■ **What to work on**:
Your task is to transcribe the entries below exactly, from their first line down to the line containing "Within DFT (r2SCAN), trigonal", and to stop there.

---+---

DFT results

| formula | symmetry | theory | result |
|---|---|---|---|
| LaWO4F | C2/m | r²SCAN | mean Bader basin volume (La) 18.1 Å³; mean Bader basin volume (W) 11.9 Å³; mean Bader basin volume (F) 17.7 Å³; mean Bader basin volume (O) 18.2 Å³ |
| PS2Ti2 | R-3m, rhombohedral | r2SCAN+rVV10 | nearest neighbours (Ti–S) 2.42 Å; nearest neighbours (Ti–P) 2.48 Å |
| Ba2BrH2IO2 | P3m1, trigonal | r2SCAN shifted to the HSE06 gap | refractive index at long wavelengths 1.76; electronic permittivity 3.11; refractive index at 589 nm 1.80; birefringence at long wavelengths 0.031; birefringence at 589 nm 0.032; Abbe number 33 |
| Y2Ge9 | Pmmn | r²SCAN | nearest neighbours (Ge–Ge) 2.48 Å; nearest neighbours (Y–Ge) 2.93 Å |
| Ba4InIr | C2/c, monoclinic | r²SCAN | net spin moment (with spin-orbit coupling) 0.10 μB per formula unit |
| Cs3In2Bi3 | Cmcm | r2SCAN+rVV10 | mean Bader basin volume (Cs) 40.6 Å³; mean Bader basin volume (In) 30.5 Å³; mean Bader basin volume (Bi) 48.4 Å³ |
| Li3O6TiV2 | P-1, triclinic | r2SCAN+U | nearest neighbours (Ti–O) 1.95 Å; nearest neighbours (V–O) 2.01 Å; nearest neighbours (Li–O) 2.04 Å |
| Ag4F6Ni | P4/mnc, tetragonal | r2SCAN+U | effective density of valence states at 300 K 4.6e+20 per cm³; distance to the next valence band of its spin 0.00 eV; distance to the valence top of the other spin 0.02 eV |
| Mo2Ni3O11Se | P-1, triclinic | r2SCAN+U | bulk over shear modulus 2.19; longitudinal sound speed 6.21 km/s; transverse sound speed 3.31 km/s; mean sound speed 3.70 km/s; Debye temperature 484 K; minimum lattice thermal conductivity 1.4 W/(m K) |
| As4Cd2GeSn | I-4, tetragonal | r²SCAN | r2SCAN gap without the coupling 0.09 eV |
| Ru8ScY3 | R3m, rhombohedral | r²SCAN | energy of formation -0.30 eV/atom |
| C18H20N4NiO6 | P-1, triclinic | HSE | theoretical band gap 4.49 eV |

Computed values

Within DFT (r2SCAN), trigonal Mg2NF [P-3m1] is found to have a mass density of 2.82 g/cc and a cohesive energy of 4.10 eV/atom. Measurements on Mg2NF (tetragonal, I41/amd) find a density of 3.07 g/cm³ (X-ray density, powder X-ray diffraction).
monoclinic Ce3EuErN5 [P21/m] was studied in DFT (r2SCAN), where its mass density equals 8.47 g/cc, its signed distance to the hull of all other phases (positive above) equals 24 meV atom⁻¹ and its total density of states (TDOS) at EF equals 0.88 per eV per atom.
Within DFT (r2SCAN), tetragonal YCoGe [P4/nmm] is found to have a mass density of 6.56 g/cc, a signed distance to the hull of all other phases (positive above) of 7 meV atom⁻¹, a cohesive energy of 4.89 eV/atom and a total density of states (TDOS) at EF of 0.32 per eV per atom.
Within r2SCAN+rVV10, Mg2HgO3 [C2/m] is found to have a mass density of 7.07 g/cc, a signed distance to the hull of all other phases (positive above) of 22 meV atom⁻¹ and a cohesive energy of 4.30 eV/atom.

Computed values

Crystal & Space group & Case & Method & Remark & Result & observed \\
\hline
(111) gold surface & - & thickness t = 16.5 Å & PBEsol & - & density of states within about 0.2 eV of the Fermi energy 0.301 states/eV per atom & - \\
(001) copper surface & - & thickness t = 8.9 Å & PBE & - & density of states within about 0.2 eV of the Fermi energy 0.283 states/eV per atom & - \\
(110) monoclinic ordered W₀.₈Mo₀.₂ surface & #12 & thickness t = 8.5 Å & r2SCAN & - & density of states within about 0.2 eV of the Fermi energy 0.710 states/eV per atom & - \\
(11-20) rhombohedral BaHfO₂ surface & #160 & thickness t = 3.7 Å & PBE & - & density of states within about 0.2 eV of the Fermi energy 0.673 states/eV per atom & - \\
(11-20) WC-type molybdenum monocarbide surface & - & thickness t = 4.3 Å & PBEsol & - & density of states within about 0.2 eV of the Fermi energy 0.712 states/eV per atom & - \\
Pt₃Au₂Cu & - & slab cut parallel to the (100) plane, approximately 9 Å thick, indexed in the unit cell of the ordered structure & revPBE & doubtful & density of states within about 0.2 eV of the Fermi energy 0.661 states/eV per atom & - \\
tetragonal TiVO₄ & #119 & - & PBEsol & - & density of states within about 0.2 eV of the Fermi energy 0.537 states/eV per atom; near-EF spin polarization 95.05 %; highest spin moment of any atom 0.939 μB & - \\
(11-20) trigonal IrPd₂NiSi₂ surface & #156 & thickness t = 4.0 Å & PBEsol & - & density of states within about 0.2 eV of the Fermi energy 0.737 states/eV per atom & - \\
monoclinic tungsten diphosphide & #12 & - & PBE & - & density of states within about 0.2 eV of the Fermi energy 0.296 states/eV per atom & - \\
(11-20) hexagonal BaTl₂ surface & #194 & thickness t = 10.5 Å & PBEsol & - & density of states within about 0.2 eV of the Fermi energy 0.778 states/eV per atom & - \\
monoclinic MoReSe₄ & #8 & 2D sheet, thickness of 2 layers & PBE & - & density of states within about 0.2 eV of the Fermi energy 0.423 states/eV per atom & - \\
(11-20) rhombohedral HfTa surface & #166 & thickness t = 9.1 Å & PBEsol & - & density of states within about 0.2 eV of the Fermi energy 1.310 states/eV per atom & - \\
MoAlB MAB phase & Cmcm & (001) surface, 9.3 Å film & r2SCAN+rVV10 & - & density of states within about 0.2 eV of the Fermi energy 0.403 states/eV per atom & - \\
hexagonal Nb₃VN₄ & #187 & - & PBEsol & - & density of states within about 0.2 eV of the Fermi energy 0.275 states/eV per atom & - \\
monoclinic TaWS₂Se₂ & #6 & 2D sheet, thickness of 2 layers & r2SCAN+rVV10 & - & density of states within about 0.2 eV of the Fermi energy 0.449 states/eV per atom & - \\
VSnSe4 & P2/m & - & rev-vdW-DF2 & - & density of states within about 0.2 eV of the Fermi energy 0.588 states/eV per atom; near-EF spin polarization 28.26 %; highest spin moment of any atom 0.701 μB & - \\
(010) monoclinic HfTi₂NbN₄ surface & #12 & thickness t = 4.6 Å & r2SCAN+SOC & - & density of states within about 0.2 eV of the Fermi energy 0.621 states/eV per atom & - \\
(100) D023 hafnium trialuminide surface & - & thickness t = 3.9 Å & PBE & - & density of states within about 0.2 eV of the Fermi energy 0.536 states/eV per atom & - \\
CuAl2-type iron digermanide & - & - & PBEsol & not the ground state & density of states within about 0.2 eV of the Fermi energy 0.497 states/eV per atom; near-EF spin polarization -26.14 %; highest spin moment of any atom 1.163 μB & ordered moment 1 μB (for Fe, 4.2 K, approximate) \\
orthorhombic VCrAs₂ & #26 & - & LDA & - & density of states within about 0.2 eV of the Fermi energy 0.777 states/eV per atom & - \\
AuGaS2 & R3m & sheet, 1 layer & revPBE+D3(BJ) & - & density of states within about 0.2 eV of the Fermi energy 0.190 states/eV per atom & - \\
orthorhombic IrNiGaBi & #31 & - & r2SCAN+rVV10 & - & density of states within about 0.2 eV of the Fermi energy 0.487 states/eV per atom & - \\
HfZr & - & (11-20) film, about 8 Å thick, with Ga for the outermost Hf & PBEsol & - & density of states within about 0.2 eV of the Fermi energy 1.362 states/eV per atom & - \\
(100) orthorhombic Ag₃Sn surface & #59 & thickness t = 7.2 Å & PBE & - & density of states within about 0.2 eV of the Fermi energy 0.296 states/eV per atom & - \\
crystal, space group, functional, density [g/cm³], energy above competing phases [meV/atom], cohesive energy [eV/atom]
CaP, P-62m, r²SCAN, 2.45, -35, 4.02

---+---

■ **Answer to the exercise**:
DFT results

| formula | symmetry | theory | result |
|---|---|---|---|
| LaWO4F | C2/m | r²SCAN | mean Bader basin volume (La) 18.1 Å³; mean Bader basin volume (W) 11.9 Å³; mean Bader basin volume (F) 17.7 Å³; mean Bader basin volume (O) 18.2 Å³ |
| PS2Ti2 | R-3m, rhombohedral | r2SCAN+rVV10 | nearest neighbours (Ti–S) 2.42 Å; nearest neighbours (Ti–P) 2.48 Å |
| Ba2BrH2IO2 | P3m1, trigonal | r2SCAN shifted to the HSE06 gap | refractive index at long wavelengths 1.76; electronic permittivity 3.11; refractive index at 589 nm 1.80; birefringence at long wavelengths 0.031; birefringence at 589 nm 0.032; Abbe number 33 |
| Y2Ge9 | Pmmn | r²SCAN | nearest neighbours (Ge–Ge) 2.48 Å; nearest neighbours (Y–Ge) 2.93 Å |
| Ba4InIr | C2/c, monoclinic | r²SCAN | net spin moment (with spin-orbit coupling) 0.10 μB per formula unit |
| Cs3In2Bi3 | Cmcm | r2SCAN+rVV10 | mean Bader basin volume (Cs) 40.6 Å³; mean Bader basin volume (In) 30.5 Å³; mean Bader basin volume (Bi) 48.4 Å³ |
| Li3O6TiV2 | P-1, triclinic | r2SCAN+U | nearest neighbours (Ti–O) 1.95 Å; nearest neighbours (V–O) 2.01 Å; nearest neighbours (Li–O) 2.04 Å |
| Ag4F6Ni | P4/mnc, tetragonal | r2SCAN+U | effective density of valence states at 300 K 4.6e+20 per cm³; distance to the next valence band of its spin 0.00 eV; distance to the valence top of the other spin 0.02 eV |
| Mo2Ni3O11Se | P-1, triclinic | r2SCAN+U | bulk over shear modulus 2.19; longitudinal sound speed 6.21 km/s; transverse sound speed 3.31 km/s; mean sound speed 3.70 km/s; Debye temperature 484 K; minimum lattice thermal conductivity 1.4 W/(m K) |
| As4Cd2GeSn | I-4, tetragonal | r²SCAN | r2SCAN gap without the coupling 0.09 eV |
| Ru8ScY3 | R3m, rhombohedral | r²SCAN | energy of formation -0.30 eV/atom |
| C18H20N4NiO6 | P-1, triclinic | HSE | theoretical band gap 4.49 eV |

Computed values

Within DFT (r2SCAN), trigonal Mg2NF [P-3m1] is found to have a mass density of 2.82 g/cc and a cohesive energy of 4.10 eV/atom. Measurements on Mg2NF (tetragonal, I41/amd) find a density of 3.07 g/cm³ (X-ray density, powder X-ray diffraction).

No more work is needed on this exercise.